[REQUIRED WORK]
Whenever a line in the material below includes "summing", copy that line.

[SUPPLIED DATA]
────────

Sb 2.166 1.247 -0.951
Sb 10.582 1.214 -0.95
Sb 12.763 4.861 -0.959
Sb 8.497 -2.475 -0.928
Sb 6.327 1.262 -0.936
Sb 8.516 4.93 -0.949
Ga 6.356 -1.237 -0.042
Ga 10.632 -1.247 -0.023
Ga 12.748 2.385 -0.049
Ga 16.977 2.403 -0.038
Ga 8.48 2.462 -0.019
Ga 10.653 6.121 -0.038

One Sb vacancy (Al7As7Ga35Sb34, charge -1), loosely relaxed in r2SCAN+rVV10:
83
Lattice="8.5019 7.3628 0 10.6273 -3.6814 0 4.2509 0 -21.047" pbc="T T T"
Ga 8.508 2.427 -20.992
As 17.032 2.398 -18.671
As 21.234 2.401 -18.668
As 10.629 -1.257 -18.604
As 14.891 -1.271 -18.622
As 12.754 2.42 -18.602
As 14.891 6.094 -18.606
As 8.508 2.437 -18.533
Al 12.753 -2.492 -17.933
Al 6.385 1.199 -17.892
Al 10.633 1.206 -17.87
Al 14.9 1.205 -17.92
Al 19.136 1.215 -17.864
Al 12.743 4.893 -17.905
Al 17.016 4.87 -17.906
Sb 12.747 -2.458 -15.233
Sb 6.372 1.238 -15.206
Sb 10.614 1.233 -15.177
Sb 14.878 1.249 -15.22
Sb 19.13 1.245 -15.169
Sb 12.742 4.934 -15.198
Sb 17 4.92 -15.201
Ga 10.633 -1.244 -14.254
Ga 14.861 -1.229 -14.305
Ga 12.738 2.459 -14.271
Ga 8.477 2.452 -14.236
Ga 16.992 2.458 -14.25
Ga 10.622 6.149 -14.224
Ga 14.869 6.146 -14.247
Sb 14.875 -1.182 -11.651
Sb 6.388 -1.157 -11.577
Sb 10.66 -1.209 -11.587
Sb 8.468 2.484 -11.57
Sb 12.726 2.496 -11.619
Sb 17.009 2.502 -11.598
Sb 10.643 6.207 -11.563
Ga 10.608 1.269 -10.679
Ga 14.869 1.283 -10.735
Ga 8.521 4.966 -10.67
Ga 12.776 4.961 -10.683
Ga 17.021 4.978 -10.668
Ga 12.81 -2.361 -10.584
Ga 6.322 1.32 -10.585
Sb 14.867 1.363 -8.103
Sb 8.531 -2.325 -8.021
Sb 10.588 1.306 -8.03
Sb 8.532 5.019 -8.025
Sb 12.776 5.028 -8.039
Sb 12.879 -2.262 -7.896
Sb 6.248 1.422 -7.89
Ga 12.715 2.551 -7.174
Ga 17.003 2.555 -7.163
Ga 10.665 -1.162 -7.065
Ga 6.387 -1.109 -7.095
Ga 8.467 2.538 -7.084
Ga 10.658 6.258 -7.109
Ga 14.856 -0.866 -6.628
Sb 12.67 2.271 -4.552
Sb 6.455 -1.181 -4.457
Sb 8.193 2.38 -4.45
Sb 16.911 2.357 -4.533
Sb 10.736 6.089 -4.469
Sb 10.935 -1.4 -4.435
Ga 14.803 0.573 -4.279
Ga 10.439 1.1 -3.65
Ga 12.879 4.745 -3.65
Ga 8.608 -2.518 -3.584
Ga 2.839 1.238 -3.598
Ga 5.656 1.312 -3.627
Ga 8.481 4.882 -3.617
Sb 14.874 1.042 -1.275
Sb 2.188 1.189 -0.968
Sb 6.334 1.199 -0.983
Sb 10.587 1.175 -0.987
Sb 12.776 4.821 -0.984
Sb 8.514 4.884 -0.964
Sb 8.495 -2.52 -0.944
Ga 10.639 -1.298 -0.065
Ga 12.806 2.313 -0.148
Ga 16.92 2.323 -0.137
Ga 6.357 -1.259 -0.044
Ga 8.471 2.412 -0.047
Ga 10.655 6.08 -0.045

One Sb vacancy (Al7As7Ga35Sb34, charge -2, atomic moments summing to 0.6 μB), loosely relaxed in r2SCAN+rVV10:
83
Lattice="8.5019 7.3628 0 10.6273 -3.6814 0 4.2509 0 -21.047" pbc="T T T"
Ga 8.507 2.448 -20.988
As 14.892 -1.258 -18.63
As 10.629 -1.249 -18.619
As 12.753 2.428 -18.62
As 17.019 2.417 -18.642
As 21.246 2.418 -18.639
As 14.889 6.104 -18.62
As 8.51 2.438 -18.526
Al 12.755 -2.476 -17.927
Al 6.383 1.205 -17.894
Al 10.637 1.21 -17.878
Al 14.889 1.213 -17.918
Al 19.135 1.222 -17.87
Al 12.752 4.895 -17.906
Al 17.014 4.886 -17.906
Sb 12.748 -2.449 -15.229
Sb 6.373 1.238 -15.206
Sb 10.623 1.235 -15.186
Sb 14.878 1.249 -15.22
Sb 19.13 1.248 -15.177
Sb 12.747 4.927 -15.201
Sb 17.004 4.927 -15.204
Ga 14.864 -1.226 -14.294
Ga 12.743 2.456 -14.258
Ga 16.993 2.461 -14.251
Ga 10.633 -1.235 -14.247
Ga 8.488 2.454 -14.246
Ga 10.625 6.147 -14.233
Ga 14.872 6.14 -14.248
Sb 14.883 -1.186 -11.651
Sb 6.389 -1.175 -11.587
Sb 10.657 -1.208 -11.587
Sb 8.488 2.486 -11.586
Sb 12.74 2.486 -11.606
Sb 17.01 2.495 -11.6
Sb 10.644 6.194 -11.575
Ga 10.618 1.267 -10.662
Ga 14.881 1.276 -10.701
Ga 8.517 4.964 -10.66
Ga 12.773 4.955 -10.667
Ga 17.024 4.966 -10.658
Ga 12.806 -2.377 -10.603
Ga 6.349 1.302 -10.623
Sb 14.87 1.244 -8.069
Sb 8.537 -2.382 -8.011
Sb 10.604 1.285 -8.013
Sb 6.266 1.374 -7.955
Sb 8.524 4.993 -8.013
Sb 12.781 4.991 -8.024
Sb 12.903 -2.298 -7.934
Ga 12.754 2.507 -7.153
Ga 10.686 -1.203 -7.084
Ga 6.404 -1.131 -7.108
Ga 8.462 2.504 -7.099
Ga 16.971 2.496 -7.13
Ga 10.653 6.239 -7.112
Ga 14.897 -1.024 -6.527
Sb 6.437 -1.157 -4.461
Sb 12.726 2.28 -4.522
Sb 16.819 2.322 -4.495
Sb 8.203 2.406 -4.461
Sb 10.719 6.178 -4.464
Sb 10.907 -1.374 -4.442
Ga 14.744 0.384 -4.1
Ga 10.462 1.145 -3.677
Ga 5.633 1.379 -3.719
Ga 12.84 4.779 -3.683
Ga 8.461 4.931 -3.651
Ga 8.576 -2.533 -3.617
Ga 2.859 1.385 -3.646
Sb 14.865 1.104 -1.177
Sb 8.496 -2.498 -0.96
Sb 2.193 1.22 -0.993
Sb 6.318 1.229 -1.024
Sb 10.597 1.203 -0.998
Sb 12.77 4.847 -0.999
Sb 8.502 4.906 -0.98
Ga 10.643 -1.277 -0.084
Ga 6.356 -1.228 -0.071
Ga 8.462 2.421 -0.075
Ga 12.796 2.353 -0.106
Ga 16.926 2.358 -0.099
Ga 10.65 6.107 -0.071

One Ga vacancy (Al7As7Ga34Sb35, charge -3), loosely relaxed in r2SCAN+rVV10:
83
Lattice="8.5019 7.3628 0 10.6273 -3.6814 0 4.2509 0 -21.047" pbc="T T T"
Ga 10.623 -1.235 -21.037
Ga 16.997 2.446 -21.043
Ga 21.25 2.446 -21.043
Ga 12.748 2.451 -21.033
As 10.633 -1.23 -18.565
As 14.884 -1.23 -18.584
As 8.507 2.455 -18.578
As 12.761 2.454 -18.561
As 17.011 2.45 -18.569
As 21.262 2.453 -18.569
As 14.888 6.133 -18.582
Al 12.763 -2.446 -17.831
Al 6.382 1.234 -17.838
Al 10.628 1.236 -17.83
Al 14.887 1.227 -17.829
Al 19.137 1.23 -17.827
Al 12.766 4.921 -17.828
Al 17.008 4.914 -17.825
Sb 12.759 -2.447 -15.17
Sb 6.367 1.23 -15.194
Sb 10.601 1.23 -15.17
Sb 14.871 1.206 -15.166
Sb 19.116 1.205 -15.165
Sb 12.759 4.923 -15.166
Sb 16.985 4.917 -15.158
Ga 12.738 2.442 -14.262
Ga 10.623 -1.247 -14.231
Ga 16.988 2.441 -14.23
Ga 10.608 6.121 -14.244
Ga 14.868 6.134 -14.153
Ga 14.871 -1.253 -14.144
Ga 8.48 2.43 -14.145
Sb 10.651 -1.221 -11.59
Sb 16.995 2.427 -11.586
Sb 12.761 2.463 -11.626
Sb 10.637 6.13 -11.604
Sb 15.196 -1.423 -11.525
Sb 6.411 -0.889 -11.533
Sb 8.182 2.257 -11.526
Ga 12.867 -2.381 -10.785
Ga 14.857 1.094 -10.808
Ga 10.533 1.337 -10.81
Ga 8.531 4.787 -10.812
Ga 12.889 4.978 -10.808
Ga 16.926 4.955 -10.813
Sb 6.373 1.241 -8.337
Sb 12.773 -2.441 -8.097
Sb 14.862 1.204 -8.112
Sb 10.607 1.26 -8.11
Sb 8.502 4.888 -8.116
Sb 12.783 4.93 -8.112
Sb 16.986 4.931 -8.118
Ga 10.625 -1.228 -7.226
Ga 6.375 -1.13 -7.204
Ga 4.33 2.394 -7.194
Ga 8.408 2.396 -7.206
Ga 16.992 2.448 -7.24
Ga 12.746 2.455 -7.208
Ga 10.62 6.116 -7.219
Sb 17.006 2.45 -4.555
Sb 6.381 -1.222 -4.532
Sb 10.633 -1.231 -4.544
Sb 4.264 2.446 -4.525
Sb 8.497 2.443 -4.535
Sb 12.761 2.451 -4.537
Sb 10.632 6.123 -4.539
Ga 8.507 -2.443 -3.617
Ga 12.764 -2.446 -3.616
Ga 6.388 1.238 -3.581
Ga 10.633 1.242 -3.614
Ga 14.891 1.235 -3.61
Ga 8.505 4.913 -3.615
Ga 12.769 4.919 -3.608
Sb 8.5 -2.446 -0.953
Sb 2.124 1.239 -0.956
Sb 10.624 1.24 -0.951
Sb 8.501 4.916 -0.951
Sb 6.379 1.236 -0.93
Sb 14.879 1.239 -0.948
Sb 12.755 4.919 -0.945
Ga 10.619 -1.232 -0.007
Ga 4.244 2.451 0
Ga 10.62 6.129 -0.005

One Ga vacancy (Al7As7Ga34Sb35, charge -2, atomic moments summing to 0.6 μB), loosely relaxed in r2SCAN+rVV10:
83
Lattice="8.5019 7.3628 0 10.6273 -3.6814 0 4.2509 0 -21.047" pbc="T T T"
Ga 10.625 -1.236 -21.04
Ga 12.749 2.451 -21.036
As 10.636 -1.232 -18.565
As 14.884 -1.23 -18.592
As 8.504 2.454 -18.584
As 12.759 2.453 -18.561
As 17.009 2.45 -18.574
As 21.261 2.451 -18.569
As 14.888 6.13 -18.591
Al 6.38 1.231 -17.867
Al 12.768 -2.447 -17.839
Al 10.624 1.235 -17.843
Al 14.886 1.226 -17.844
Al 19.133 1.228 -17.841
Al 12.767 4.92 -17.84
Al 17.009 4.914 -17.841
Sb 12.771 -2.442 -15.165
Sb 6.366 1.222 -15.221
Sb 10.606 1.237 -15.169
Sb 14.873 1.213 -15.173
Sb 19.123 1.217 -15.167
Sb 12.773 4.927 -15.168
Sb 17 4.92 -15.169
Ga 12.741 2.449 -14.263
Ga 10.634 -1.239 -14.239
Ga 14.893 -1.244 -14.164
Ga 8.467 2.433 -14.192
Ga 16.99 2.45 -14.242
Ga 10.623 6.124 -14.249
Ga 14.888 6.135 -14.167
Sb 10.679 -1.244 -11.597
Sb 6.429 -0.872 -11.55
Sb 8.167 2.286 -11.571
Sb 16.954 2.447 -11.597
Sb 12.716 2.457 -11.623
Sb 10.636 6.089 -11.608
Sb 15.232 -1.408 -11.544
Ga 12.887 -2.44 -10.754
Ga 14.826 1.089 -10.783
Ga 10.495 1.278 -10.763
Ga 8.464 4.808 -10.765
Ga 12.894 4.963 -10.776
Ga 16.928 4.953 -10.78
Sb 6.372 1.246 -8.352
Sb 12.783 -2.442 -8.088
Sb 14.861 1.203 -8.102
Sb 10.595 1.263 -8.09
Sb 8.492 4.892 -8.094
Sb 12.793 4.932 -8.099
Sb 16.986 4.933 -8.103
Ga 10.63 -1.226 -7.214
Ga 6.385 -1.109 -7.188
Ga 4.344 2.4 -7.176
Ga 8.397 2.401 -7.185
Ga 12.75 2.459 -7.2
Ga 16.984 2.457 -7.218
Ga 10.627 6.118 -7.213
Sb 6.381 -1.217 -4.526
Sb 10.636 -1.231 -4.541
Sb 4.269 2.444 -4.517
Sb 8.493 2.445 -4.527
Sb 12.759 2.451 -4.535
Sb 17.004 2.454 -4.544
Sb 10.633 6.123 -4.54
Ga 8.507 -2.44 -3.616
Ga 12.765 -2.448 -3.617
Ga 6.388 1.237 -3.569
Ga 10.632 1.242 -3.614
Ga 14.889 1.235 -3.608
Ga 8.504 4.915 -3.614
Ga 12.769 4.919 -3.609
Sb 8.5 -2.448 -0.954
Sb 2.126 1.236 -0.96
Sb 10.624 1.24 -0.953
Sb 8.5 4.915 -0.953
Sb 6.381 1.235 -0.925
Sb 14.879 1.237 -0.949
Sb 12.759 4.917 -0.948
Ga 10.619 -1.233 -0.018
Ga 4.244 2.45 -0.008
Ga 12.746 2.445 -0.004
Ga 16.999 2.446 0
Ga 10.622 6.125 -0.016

────────

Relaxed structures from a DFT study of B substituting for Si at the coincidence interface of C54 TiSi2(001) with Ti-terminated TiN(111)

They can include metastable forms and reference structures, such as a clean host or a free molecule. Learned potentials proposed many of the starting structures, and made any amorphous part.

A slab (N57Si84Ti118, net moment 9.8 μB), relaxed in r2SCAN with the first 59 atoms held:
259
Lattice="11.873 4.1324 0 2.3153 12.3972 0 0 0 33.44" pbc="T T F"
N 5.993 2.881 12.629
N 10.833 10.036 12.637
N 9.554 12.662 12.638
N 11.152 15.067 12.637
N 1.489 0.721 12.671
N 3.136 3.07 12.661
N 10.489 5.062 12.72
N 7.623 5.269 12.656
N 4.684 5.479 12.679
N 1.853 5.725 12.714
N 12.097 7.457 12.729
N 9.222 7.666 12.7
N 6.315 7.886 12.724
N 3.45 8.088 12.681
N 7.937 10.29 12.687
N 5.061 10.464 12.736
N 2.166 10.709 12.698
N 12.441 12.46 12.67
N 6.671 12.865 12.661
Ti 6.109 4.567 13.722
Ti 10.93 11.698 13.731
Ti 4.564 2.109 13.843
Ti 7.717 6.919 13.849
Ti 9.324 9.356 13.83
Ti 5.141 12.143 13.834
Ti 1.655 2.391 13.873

────────

[TASK ANSWER]
One Sb vacancy (Al7As7Ga35Sb34, charge -2, atomic moments summing to 0.6 μB), loosely relaxed in r2SCAN+rVV10:
One Ga vacancy (Al7As7Ga34Sb35, charge -2, atomic moments summing to 0.6 μB), loosely relaxed in r2SCAN+rVV10:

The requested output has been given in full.